### Required action:
If a line of the data below holds the string "exist", copy it.
·····
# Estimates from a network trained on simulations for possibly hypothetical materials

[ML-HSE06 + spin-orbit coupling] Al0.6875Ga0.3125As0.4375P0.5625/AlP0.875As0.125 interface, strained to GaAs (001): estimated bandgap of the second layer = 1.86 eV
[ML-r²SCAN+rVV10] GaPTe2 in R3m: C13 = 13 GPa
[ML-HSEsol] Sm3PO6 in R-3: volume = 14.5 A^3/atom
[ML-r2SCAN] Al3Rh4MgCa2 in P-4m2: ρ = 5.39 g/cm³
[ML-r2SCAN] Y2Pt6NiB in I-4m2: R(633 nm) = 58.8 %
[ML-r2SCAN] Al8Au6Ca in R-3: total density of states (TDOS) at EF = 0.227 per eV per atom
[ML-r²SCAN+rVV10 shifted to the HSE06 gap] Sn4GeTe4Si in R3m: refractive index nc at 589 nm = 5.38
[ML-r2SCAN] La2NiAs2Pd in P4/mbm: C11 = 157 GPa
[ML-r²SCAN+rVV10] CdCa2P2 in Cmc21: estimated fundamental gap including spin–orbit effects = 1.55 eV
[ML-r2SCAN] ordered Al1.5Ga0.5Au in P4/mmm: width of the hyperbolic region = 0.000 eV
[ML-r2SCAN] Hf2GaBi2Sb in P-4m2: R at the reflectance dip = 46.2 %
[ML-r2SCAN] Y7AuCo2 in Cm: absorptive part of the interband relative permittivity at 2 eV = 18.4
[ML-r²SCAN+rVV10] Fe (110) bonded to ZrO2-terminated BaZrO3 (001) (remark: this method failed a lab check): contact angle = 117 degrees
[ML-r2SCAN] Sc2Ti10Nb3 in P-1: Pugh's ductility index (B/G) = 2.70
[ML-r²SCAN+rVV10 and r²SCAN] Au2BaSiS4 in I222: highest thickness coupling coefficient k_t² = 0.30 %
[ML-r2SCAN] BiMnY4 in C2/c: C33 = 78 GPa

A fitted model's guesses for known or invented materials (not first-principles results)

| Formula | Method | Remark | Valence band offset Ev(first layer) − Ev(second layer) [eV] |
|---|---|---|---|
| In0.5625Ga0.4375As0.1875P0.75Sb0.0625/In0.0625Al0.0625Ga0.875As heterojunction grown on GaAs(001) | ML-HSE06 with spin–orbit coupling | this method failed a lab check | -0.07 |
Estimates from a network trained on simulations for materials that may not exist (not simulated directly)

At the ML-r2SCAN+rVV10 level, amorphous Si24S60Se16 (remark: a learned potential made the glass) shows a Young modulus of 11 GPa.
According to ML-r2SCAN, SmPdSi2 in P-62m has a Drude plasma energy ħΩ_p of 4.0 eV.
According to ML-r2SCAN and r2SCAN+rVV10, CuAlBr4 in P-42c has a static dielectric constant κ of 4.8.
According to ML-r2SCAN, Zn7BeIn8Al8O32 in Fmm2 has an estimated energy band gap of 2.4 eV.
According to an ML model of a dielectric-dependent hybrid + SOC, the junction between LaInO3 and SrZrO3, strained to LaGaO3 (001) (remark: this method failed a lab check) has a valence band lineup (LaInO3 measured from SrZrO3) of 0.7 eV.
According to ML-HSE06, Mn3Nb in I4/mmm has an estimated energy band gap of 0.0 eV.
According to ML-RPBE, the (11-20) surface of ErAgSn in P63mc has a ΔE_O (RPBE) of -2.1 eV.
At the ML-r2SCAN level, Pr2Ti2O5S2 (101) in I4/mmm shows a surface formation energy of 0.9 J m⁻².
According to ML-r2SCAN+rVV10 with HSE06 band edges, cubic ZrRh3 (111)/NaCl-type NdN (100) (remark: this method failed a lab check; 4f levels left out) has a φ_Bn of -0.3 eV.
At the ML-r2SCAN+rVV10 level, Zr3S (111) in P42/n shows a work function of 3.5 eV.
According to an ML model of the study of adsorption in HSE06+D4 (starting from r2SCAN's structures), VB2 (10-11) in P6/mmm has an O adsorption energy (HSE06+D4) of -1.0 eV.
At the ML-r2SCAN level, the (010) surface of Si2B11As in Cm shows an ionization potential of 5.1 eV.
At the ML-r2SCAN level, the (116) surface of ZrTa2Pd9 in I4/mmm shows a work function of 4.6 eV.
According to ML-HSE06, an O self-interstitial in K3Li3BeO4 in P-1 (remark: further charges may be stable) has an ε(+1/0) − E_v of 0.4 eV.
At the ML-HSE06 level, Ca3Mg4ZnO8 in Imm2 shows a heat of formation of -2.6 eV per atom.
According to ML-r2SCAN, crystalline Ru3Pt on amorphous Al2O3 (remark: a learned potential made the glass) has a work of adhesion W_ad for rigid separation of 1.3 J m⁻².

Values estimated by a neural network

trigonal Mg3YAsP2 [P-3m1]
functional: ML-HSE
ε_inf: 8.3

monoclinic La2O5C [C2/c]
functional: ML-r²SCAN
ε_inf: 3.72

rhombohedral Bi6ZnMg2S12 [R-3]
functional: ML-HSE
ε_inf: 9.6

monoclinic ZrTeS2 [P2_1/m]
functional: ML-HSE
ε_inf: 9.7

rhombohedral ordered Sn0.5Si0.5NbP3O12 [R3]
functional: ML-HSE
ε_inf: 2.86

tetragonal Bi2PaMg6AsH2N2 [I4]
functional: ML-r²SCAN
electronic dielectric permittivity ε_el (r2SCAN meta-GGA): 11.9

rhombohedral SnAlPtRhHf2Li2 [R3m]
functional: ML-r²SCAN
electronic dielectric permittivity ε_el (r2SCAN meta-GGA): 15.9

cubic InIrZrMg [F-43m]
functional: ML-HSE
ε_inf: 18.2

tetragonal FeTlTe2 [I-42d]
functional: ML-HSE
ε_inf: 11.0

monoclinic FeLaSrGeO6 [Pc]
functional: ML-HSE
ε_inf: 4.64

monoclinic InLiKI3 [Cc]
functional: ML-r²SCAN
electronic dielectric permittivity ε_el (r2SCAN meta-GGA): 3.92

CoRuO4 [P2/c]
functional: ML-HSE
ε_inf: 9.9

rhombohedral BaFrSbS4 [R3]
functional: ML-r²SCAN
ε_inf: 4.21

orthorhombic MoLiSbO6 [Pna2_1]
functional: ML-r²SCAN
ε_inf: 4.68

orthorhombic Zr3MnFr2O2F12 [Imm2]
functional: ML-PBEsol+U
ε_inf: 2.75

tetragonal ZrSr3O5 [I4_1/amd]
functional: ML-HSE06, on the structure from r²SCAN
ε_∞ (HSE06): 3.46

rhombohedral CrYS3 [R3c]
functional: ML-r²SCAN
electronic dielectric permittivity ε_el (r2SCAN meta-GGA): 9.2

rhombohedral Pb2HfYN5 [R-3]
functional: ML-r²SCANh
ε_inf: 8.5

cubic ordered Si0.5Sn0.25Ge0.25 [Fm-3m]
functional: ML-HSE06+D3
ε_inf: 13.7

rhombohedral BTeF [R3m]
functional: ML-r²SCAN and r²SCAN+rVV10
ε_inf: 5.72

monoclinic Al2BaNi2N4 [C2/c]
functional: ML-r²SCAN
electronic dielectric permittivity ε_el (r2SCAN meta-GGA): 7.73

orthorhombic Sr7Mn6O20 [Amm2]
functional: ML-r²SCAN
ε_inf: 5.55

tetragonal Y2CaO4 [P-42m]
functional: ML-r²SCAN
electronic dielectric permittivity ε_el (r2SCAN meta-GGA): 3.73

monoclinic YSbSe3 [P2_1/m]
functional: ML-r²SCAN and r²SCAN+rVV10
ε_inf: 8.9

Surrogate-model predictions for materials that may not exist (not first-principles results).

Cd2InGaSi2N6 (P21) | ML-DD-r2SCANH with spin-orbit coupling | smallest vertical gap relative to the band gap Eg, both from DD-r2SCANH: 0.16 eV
·····
### Solution for this problem:
Estimates from a network trained on simulations for materials that may not exist (not simulated directly)
Surrogate-model predictions for materials that may not exist (not first-principles results).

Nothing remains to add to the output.